Exercise goal -
Here are the records. Write out exactly the lines between the one holding "shear modulus 157" and the one holding "band gap 0.54", inclusive.

[Records contained in a dataset]
:::::

First-principles data

compound  symmetry  system  method  remark  result  measured
KNi2F6  I-4m2, tetragonal  -  hybrid DFT (HSE06)  -  volume 13.2 Å³/atom  -
Rb3Ag3Sb2  R-3m, rhombohedral  -  r2SCAN+rVV10  -  calculated band gap 1.45 eV  -
Rb2CrO3  Cmce  -  r2SCAN+U  -  formation energy -1.97 eV/atom  -
ZrBeB  P6_3/mmc, hexagonal  -  DFT (r2SCAN)  -  shear modulus 157 GPa; Young's modulus 364 GPa  -
CsSbTeO6  Imma, orthorhombic  -  DFT (PBEsol)  -  formation energy -1.43 eV/atom  -
Hf3Te2S2Br4  P2/m, monoclinic  -  hybrid DFT (HSE06)  -  calculated band gap 0.54 eV  -
Cd3Fe(SO4)4  Pm  element: Fe  DFT (r2SCAN)  -  range of the isomer shifts of ⁵⁷Fe's sites 0.00 mm/s; quadrupole splitting of ⁵⁷Fe 3.21 mm/s  -
TiV2P2S  P63/mmc  -  DFT (r2SCAN)  -  net magnetic moment 0.00 μB/atom  -
MnTiF5  C2/c  -  r2SCAN+U  -  net magnetic moment 0.00 μB/atom  -
Bi3O3(OH)Cl2  P1  -  hybrid DFT (HSE06)  -  calculated least direct gap 4.09 eV  -
rhombohedral GdOF  -  -  hybrid DFT (HSE06)  -  net magnetic moment 0.00 μB/atom  -
Al2SiO5  C2/c  -  DFT (r2SCAN)  -  bulk modulus 256 GPa  Al2SiO5 (sillimanite, Pnma): bulk modulus = 175.1 GPa (single crystal, Voigt average from single-crystal constants, Brillouin scattering)
NaCrFeP2  P4/nmm, tetragonal  -  DFT (r2SCAN)  -  net magnetic moment 0.00 μB/atom  -
Na2MnCl5  C2/m, monoclinic  -  r2SCAN+U  -  largest atomic moment 3.76 μB; magnetisation 0.00 T; lead of parallel spins over the best other order -29 meV per magnetic atom  -
Ba2HfO4  I4/mmm, tetragonal  -  DFT (PBE)  -  net magnetic moment 0.00 μB/atom  -
Nd3Fe2Ni9B4  P6/mmm, hexagonal  -  DFT (r2SCAN)  -  formation energy -0.33 eV/atom  -
SrFe2O4  Cm  -  r2SCAN+U  -  formation energy -2.03 eV/atom  -
Na2MnP2O7  C2/c  -  r2SCAN+U  -  formation energy -2.45 eV/atom  -
CaAl2Si2-type BaMg2As2  -  -  hybrid DFT (HSE06)  -  calculated least direct gap 2.21 eV  -
YCu4In  F-43m, cubic  -  the RPA on formation and cohesion (on PBEsol's orbitals)  from fcc In  formation energy by the RPA -0.35 eV per atom  -
KCr3O8  P-3m1, trigonal  -  DFT (r2SCAN)  -  formation energy -2.05 eV/atom  -
RbEuBr3  Pnma  -  DFT (r2SCAN)  -  calculated band gap 1.36 eV  -
CuCdO2Br  Cmcm, orthorhombic  -  r2SCANh  -  formation energy -0.82 eV/atom  -
WCoSi  Ama2, orthorhombic  -  DFT (r2SCAN)  -  density 12.50 g/cm³; energy above competing phases 43 meV/atom; cohesive energy 6.13 eV/atom; states at Fermi level 0.51 per eV per atom  -
NaMn2O3(OH)  Cmc21  -  r2SCAN+U+rVV10  -  volume 9.8 Å³/atom  -
CsMnSb  P4/nmm, tetragonal  -  DFT (PBE)  -  density 4.91 g/cm³; cohesive energy 2.64 eV/atom  -
LiFe3O5  P2_1, monoclinic  -  DFT (PBE)  -  volume 13.2 Å³/atom  -
AgPb4O4Cl  P4/n, tetragonal  -  r2SCAN+rVV10  -  net magnetic moment 0.00 μB/atom  -
MgFeO3  R3, rhombohedral  -  r2SCAN+U  -  net magnetic moment 0.80 μB/atom  -
Mo2B4C  P6_3/mmc, hexagonal  -  DFT (r2SCAN)  -  calculated band gap 0.00 eV  -
RaAl2Te4  Cccm  -  DFT (r2SCAN)  -  formation energy -1.06 eV/atom  -
Na2CdGeO4  Pmn21  -  DFT (r2SCAN)  -  net magnetic moment 0.00 μB/atom  -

:::::

Solution below -
ZrBeB  P6_3/mmc, hexagonal  -  DFT (r2SCAN)  -  shear modulus 157 GPa; Young's modulus 364 GPa  -
CsSbTeO6  Imma, orthorhombic  -  DFT (PBEsol)  -  formation energy -1.43 eV/atom  -
Hf3Te2S2Br4  P2/m, monoclinic  -  hybrid DFT (HSE06)  -  calculated band gap 0.54 eV  -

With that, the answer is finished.